The complete set of records should be given again verbatim.

BEGIN Given entries

At the r2SCAN+rVV10 with dielectric-dependent hybrid r2SCAN band edges level, a film of cubic ZnSe(110) on tetragonal CuAlSe2(110) (remark: this method missed its lab check) shows a conduction band offset of ZnSe with respect to CuAlSe2 of -0.51 eV.

At the r2SCAN+rVV10 level, tetragonal WSi2(110) on a tetragonal CoPt(101) substrate shows a work of separation per unit area of 4.34 J m⁻², a closest atomic contact across the interface of 2.46 Å and a ΔΦ (WSi2 relative to CoPt) of -0.83 eV.

At the r²SCAN level, a NiSi/GaP(100) Schottky junction shows a specific interface energy γi of 1.32 J m⁻².

At the HSE06 + spin-orbit coupling level, the InP0.875As0.125/MgTe0.375S0.625 heterojunction on InP(110) (remark: this method failed a lab check: barrier for electrons) shows a conduction band offset of MgTe0.375S0.625 with respect to InP0.875As0.125 of 0.954 eV.

At the r2SCAN+rVV10 level, rhombohedral GeTe(11-20) on an orthorhombic YF3(010) substrate shows a work of separation per unit area of 0.22 J m⁻², a closest atomic contact across the interface of 2.89 Å and an interface dipole Δ of 0.10 eV.

According to r2SCAN+rVV10 with HSE06 band edges, a film of cubic Ir3Ge7(110) on tetragonal InGaSb2(100) [zincblende (110)] (remark: this method failed a lab check: a barrier's change between two metals on one substrate) has an n-type SBH of 0.14 eV and a p-type SBH of -0.03 eV.

At the dielectric-dependent PBE0 level, the a-ZrO2/ML MoS2 insulator-semiconductor interface (remark: a learned potential made the glass; this method failed its lab check) shows a computed dielectric film band gap (Eg) of 5.448 eV.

END Given entries

- **Answer section**:
At the r2SCAN+rVV10 with dielectric-dependent hybrid r2SCAN band edges level, a film of cubic ZnSe(110) on tetragonal CuAlSe2(110) (remark: this method missed its lab check) shows a conduction band offset of ZnSe with respect to CuAlSe2 of -0.51 eV.

At the r2SCAN+rVV10 level, tetragonal WSi2(110) on a tetragonal CoPt(101) substrate shows a work of separation per unit area of 4.34 J m⁻², a closest atomic contact across the interface of 2.46 Å and a ΔΦ (WSi2 relative to CoPt) of -0.83 eV.

At the r²SCAN level, a NiSi/GaP(100) Schottky junction shows a specific interface energy γi of 1.32 J m⁻².

At the HSE06 + spin-orbit coupling level, the InP0.875As0.125/MgTe0.375S0.625 heterojunction on InP(110) (remark: this method failed a lab check: barrier for electrons) shows a conduction band offset of MgTe0.375S0.625 with respect to InP0.875As0.125 of 0.954 eV.

At the r2SCAN+rVV10 level, rhombohedral GeTe(11-20) on an orthorhombic YF3(010) substrate shows a work of separation per unit area of 0.22 J m⁻², a closest atomic contact across the interface of 2.89 Å and an interface dipole Δ of 0.10 eV.

According to r2SCAN+rVV10 with HSE06 band edges, a film of cubic Ir3Ge7(110) on tetragonal InGaSb2(100) [zincblende (110)] (remark: this method failed a lab check: a barrier's change between two metals on one substrate) has an n-type SBH of 0.14 eV and a p-type SBH of -0.03 eV.

At the dielectric-dependent PBE0 level, the a-ZrO2/ML MoS2 insulator-semiconductor interface (remark: a learned potential made the glass; this method failed its lab check) shows a computed dielectric film band gap (Eg) of 5.448 eV.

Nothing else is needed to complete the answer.